__What the task requires__.
Exactly and without additions, transcribe the line that contains "Tl2GeTe (I-42d) was" and every line after it in the data.

__Given data__.
DFT results

Within r²SCAN+D3(BJ), Hf2NbTe6 (C2/m) is found to have a ΔH_f of -0.8 eV/atom.
ZrCuLa3S7 (P63) (-1.2% (10-10) biaxial strain) was studied in DFT (PBEsol), where its calculated bandgap equals 1.8 eV.
Within PET-MAD-S 1.6 (machine-learned potential), GaMg2SbN4 (Pmc21) is found to have a polycrystalline transverse sound velocity of 3.892 km/s and a Debye temperature (elastic) of 547.9 K.
Tl2GeTe (I-42d) was studied in PET-OMat-S (machine-learned potential), where its Hill-averaged shear modulus G_H equals 13.85 GPa, its Young's modulus E in the Hill approximation equals 35.71 GPa, its c11 equals 38.49 GPa, its c12 equals 23.27 GPa, its c13 equals 22.36 GPa and its c33 equals 41.13 GPa.
alpha-Bi2SeO5 (Aem2) (+1.8% shear deformation between [001] and [100]) was studied in DD-RSH-CAM, where its calculated lowest direct band-gap energy E_dir equals 4.971 eV.
TaNi3 (P21/m) was studied in r2SCAN meta-GGA, where its calculated bandgap equals 0.0 eV.
Pb3MgSe2Te2 (Cmmm) was studied in MACE-MPA-0 (machine-learned potential), where its ΔH_f equals -0.6 eV/atom.
Within DFT-LDA, cubic Laves phase Pt2Pu is found to have a magnetic moment per atom of 1.7 μB/atom.
Within DFT (PBEsol), Cu2Co3Ba (P6/mmm) is found to have a polycrystalline transverse sound velocity of 2.310 km/s and a Debye temperature (elastic) of 312.8 K.
GaNi8Ge2 (Immm) was studied in r2SCAN meta-GGA, where its density of electronic states g(E) within roughly 0.4 eV on either side of the Fermi level equals 0.728 states/eV per atom, its Hill-averaged shear modulus G_H equals 72.67 GPa, its Young's modulus E in the Hill approximation equals 193.3 GPa, its ν_H equals 0.330, its polycrystalline longitudinal elastic wave velocity v_l equals 5.666 km/s and its polycrystalline transverse sound velocity equals 2.853 km/s.
Mg2Y3Al (P-3m1) was studied in r2SCAN meta-GGA, where its cell length a equals 5.273 Å, its cell parameter along the c axis equals 6.467 Å, its calculated density equals 3.651 g/cc and its ⟨d_NN⟩ equals 3.207 Å.
Within r2SCAN meta-GGA, Sc2Ca6O (Fm-3m) is found to have a volume of 31 Å^3/atom.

__Task answer__.
Tl2GeTe (I-42d) was studied in PET-OMat-S (machine-learned potential), where its Hill-averaged shear modulus G_H equals 13.85 GPa, its Young's modulus E in the Hill approximation equals 35.71 GPa, its c11 equals 38.49 GPa, its c12 equals 23.27 GPa, its c13 equals 22.36 GPa and its c33 equals 41.13 GPa.
alpha-Bi2SeO5 (Aem2) (+1.8% shear deformation between [001] and [100]) was studied in DD-RSH-CAM, where its calculated lowest direct band-gap energy E_dir equals 4.971 eV.
TaNi3 (P21/m) was studied in r2SCAN meta-GGA, where its calculated bandgap equals 0.0 eV.
Pb3MgSe2Te2 (Cmmm) was studied in MACE-MPA-0 (machine-learned potential), where its ΔH_f equals -0.6 eV/atom.
Within DFT-LDA, cubic Laves phase Pt2Pu is found to have a magnetic moment per atom of 1.7 μB/atom.
Within DFT (PBEsol), Cu2Co3Ba (P6/mmm) is found to have a polycrystalline transverse sound velocity of 2.310 km/s and a Debye temperature (elastic) of 312.8 K.
GaNi8Ge2 (Immm) was studied in r2SCAN meta-GGA, where its density of electronic states g(E) within roughly 0.4 eV on either side of the Fermi level equals 0.728 states/eV per atom, its Hill-averaged shear modulus G_H equals 72.67 GPa, its Young's modulus E in the Hill approximation equals 193.3 GPa, its ν_H equals 0.330, its polycrystalline longitudinal elastic wave velocity v_l equals 5.666 km/s and its polycrystalline transverse sound velocity equals 2.853 km/s.
Mg2Y3Al (P-3m1) was studied in r2SCAN meta-GGA, where its cell length a equals 5.273 Å, its cell parameter along the c axis equals 6.467 Å, its calculated density equals 3.651 g/cc and its ⟨d_NN⟩ equals 3.207 Å.
Within r2SCAN meta-GGA, Sc2Ca6O (Fm-3m) is found to have a volume of 31 Å^3/atom.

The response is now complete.